# GOAL OF THE EXERCISE
In the listing beneath this line, copy exactly the lines starting with the one containing "remark: the same" and going on through the one containing "electronic contribution-only relative".

# PROVIDED RECORDS
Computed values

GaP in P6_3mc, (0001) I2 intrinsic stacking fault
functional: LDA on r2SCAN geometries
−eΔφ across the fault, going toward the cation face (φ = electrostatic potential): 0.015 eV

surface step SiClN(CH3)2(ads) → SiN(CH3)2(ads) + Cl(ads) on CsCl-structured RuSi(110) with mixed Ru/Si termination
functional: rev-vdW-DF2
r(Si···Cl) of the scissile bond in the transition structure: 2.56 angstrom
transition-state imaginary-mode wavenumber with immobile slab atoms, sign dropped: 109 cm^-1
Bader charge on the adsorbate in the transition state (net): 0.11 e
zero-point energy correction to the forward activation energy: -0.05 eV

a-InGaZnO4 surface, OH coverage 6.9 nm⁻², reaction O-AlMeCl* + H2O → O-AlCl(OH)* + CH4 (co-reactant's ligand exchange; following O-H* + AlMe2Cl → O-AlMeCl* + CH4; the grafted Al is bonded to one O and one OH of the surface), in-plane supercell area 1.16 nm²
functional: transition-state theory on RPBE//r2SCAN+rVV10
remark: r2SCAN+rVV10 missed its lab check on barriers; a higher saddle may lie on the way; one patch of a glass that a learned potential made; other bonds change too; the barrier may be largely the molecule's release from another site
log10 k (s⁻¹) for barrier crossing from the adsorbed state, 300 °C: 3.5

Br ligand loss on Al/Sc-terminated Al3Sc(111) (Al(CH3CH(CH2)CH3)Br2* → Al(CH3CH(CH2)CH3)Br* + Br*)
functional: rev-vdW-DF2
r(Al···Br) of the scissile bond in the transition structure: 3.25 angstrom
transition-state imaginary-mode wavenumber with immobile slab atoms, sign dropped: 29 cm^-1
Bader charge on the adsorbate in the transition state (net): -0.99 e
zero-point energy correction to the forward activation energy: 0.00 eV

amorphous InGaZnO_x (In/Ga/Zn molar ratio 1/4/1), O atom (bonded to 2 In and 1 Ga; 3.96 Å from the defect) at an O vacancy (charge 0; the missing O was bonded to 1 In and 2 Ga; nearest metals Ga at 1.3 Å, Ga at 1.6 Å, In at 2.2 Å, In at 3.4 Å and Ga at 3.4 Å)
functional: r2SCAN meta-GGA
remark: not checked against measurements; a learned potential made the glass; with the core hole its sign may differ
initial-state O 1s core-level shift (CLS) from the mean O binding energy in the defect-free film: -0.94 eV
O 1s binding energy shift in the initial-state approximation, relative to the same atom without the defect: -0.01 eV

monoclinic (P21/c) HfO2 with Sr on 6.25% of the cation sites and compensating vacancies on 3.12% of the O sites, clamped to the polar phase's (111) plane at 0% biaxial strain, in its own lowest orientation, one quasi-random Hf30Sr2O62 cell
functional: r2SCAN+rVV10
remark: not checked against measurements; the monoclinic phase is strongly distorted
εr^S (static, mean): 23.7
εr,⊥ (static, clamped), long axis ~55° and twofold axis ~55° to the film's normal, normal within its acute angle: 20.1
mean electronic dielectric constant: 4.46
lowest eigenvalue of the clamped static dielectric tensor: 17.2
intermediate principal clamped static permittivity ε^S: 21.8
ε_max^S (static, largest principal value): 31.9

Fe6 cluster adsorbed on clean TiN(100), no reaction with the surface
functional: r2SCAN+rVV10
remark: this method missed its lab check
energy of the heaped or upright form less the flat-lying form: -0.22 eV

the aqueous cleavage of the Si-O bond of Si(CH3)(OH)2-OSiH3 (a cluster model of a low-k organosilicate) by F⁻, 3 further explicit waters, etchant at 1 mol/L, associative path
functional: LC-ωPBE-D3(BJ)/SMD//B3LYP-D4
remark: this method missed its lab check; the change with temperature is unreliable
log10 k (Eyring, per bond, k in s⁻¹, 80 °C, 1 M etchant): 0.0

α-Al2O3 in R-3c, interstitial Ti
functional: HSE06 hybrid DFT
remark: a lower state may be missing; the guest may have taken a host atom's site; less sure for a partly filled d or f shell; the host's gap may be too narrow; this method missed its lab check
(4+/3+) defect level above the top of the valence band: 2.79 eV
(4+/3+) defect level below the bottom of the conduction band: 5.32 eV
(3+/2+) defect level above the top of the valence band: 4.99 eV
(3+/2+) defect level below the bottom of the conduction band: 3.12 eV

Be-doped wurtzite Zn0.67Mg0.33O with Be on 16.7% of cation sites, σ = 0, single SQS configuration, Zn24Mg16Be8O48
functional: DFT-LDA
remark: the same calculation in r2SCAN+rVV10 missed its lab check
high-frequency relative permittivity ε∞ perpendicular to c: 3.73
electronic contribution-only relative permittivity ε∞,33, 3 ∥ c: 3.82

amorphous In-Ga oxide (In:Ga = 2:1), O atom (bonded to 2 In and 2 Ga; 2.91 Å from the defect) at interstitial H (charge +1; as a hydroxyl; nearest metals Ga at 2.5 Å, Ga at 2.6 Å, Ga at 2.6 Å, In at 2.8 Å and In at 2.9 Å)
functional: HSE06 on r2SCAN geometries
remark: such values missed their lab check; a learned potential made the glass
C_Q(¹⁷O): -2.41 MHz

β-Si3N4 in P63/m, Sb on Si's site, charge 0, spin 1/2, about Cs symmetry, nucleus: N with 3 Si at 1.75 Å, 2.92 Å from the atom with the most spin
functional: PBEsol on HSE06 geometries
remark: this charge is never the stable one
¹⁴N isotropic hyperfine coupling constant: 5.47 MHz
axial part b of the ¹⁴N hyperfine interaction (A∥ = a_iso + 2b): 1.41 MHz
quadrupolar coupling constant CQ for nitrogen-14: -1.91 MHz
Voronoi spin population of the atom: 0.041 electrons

# RESPONSE FOR THIS EXERCISE
remark: the same calculation in r2SCAN+rVV10 missed its lab check
high-frequency relative permittivity ε∞ perpendicular to c: 3.73
electronic contribution-only relative permittivity ε∞,33, 3 ∥ c: 3.82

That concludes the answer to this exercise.